* **WHAT YOU HAVE TO DO**:
Go through the entries below and copy each line containing the word "constant".

----------------

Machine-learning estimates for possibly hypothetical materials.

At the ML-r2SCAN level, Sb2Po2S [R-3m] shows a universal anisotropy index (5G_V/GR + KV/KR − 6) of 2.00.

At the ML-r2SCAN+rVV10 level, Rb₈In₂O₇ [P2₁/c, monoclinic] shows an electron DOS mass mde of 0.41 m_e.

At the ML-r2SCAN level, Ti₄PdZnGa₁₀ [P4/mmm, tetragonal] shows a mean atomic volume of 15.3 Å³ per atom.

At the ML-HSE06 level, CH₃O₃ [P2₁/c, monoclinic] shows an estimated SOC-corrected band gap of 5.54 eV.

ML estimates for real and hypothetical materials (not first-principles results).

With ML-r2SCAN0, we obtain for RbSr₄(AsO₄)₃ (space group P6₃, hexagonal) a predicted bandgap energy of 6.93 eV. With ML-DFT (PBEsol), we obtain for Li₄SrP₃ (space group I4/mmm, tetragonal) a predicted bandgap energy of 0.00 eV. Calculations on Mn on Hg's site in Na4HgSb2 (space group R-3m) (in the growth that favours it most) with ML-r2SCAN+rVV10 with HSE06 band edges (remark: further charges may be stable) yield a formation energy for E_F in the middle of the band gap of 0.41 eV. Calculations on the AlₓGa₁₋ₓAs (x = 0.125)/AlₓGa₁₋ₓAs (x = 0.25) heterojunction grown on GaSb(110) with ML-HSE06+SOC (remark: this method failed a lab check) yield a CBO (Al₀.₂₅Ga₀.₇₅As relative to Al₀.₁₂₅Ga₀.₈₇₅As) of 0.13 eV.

----------------

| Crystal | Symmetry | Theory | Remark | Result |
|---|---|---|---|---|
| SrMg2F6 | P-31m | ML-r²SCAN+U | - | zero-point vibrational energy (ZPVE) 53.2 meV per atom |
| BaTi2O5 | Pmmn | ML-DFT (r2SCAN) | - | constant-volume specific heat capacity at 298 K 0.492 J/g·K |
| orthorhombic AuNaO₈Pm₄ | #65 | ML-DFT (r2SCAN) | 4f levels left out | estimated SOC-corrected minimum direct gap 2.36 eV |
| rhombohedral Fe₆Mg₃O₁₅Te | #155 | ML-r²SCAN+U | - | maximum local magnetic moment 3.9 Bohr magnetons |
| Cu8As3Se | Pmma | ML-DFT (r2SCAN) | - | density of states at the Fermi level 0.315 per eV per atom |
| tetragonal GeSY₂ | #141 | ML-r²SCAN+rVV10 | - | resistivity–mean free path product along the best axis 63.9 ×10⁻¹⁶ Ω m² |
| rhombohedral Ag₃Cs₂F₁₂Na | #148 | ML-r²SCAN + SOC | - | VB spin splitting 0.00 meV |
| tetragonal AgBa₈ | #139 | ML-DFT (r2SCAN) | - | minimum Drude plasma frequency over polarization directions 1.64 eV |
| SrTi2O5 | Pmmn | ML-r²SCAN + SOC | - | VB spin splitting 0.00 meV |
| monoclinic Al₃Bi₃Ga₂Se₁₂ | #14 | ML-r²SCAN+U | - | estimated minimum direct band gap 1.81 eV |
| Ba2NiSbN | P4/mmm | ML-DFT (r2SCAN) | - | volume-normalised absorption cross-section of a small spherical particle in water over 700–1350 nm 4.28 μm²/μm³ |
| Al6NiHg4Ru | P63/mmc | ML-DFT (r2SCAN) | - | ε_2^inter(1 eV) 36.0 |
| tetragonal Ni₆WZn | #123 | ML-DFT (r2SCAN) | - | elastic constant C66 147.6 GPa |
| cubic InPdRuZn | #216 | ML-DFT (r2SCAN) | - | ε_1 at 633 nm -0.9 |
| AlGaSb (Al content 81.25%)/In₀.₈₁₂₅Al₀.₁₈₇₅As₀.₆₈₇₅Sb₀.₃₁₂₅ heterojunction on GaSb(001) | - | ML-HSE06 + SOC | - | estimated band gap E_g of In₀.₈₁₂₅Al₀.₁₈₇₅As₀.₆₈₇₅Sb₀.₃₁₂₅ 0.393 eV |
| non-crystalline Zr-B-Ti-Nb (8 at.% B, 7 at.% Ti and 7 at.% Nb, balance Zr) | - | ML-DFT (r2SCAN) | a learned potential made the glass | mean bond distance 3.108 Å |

----------------

* **TASK OUTPUT**:
| BaTi2O5 | Pmmn | ML-DFT (r2SCAN) | - | constant-volume specific heat capacity at 298 K 0.492 J/g·K |
| tetragonal Ni₆WZn | #123 | ML-DFT (r2SCAN) | - | elastic constant C66 147.6 GPa |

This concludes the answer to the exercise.